Brief:
The lines to extract run from the first line of the entries through the line that contains "is 0.0953 eV."; reproduce exactly those lines and no others.
** Information follows **
Simulation summary

We ran HSE06 configuration-coordinate curves, with band edges from PBE+U shifted to HSE06 on the 4 nm Ga₂₄In₁₂N₃₆ film with Li–O defect complexes and found that its barrier to non-radiative electron capture is 0.195 eV.
We ran HSE06 configuration-coordinate curves, with band edges from PBE+U shifted to HSE06 on Ga₂₃In₁₃N₃₆:Ba (4 nm thick) and found that its barrier to non-radiative electron capture is 0.0953 eV.
When the 8 nm Al₂Ga₁₇In₁₇N₃₆ film with Ca–P defect complexes is calculated with HSE06 configuration-coordinate curves, with band edges from PBE+U shifted to HSE06, the barrier to non-radiative electron capture is 0.136 eV.
We ran HSE06 configuration-coordinate curves, with band edges from PBE+U shifted to HSE06 on the 4 nm Al₁Ga₁₇In₁₈N₃₆ film with Ba–O defect complexes and found that its barrier to non-radiative electron capture is 0.124 eV.
We ran HSE06 configuration-coordinate curves, with band edges from PBE+U shifted to HSE06 on Al₉Ga₁₂In₁₅N₃₆:Ba (10 nm thick) and found that its barrier to non-radiative electron capture is 0.134 eV.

First-principles data

compound; symmetry; case; theory; remark; result
beta-NaFeO2-type magnesium silicon nitride; -; biaxially strained by +3% in the (010) plane; GGA-PBEsol; -; "harmonic average of the effective mass of holes over crystal directions 1.488 m0; mean in-plane stress σ∥ (positive = tensile) 8.617 GPa"
VLi2SbO6; P4/m; -; GGA-PBE; -; "volumetric mass density 4.424 g/cc; avg. NN distance rNN 1.982 Å; lattice parameter along the a axis 5.257 Å; lattice parameter c 3.838 Å; average V-site bond length (6 nearest neighbors) 1.895 Å"
Co3HfP2; P6/mmm; -; revPBE; -; "density of states within about 0.2 eV of the Fermi energy 0.834 states/eV per atom; electron spin polarization in an energy window around EF 33.98 %; maximum spin magnetic moment on a single atom 0.298 μB"
HfTi6C7; R-3m; -; r²SCAN; doubtful: it includes the strain energy of another functional's geometry; formation energy from the elements -1.03 eV per atom
Zr2SrBaO6; Pmm2; +3% axial strain along [001] at fixed cross-section; GGA-PBEsol; -; CBM effective mass 0.61 m0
** End of Information **
Task response:
Simulation summary

We ran HSE06 configuration-coordinate curves, with band edges from PBE+U shifted to HSE06 on the 4 nm Ga₂₄In₁₂N₃₆ film with Li–O defect complexes and found that its barrier to non-radiative electron capture is 0.195 eV.
We ran HSE06 configuration-coordinate curves, with band edges from PBE+U shifted to HSE06 on Ga₂₃In₁₃N₃₆:Ba (4 nm thick) and found that its barrier to non-radiative electron capture is 0.0953 eV.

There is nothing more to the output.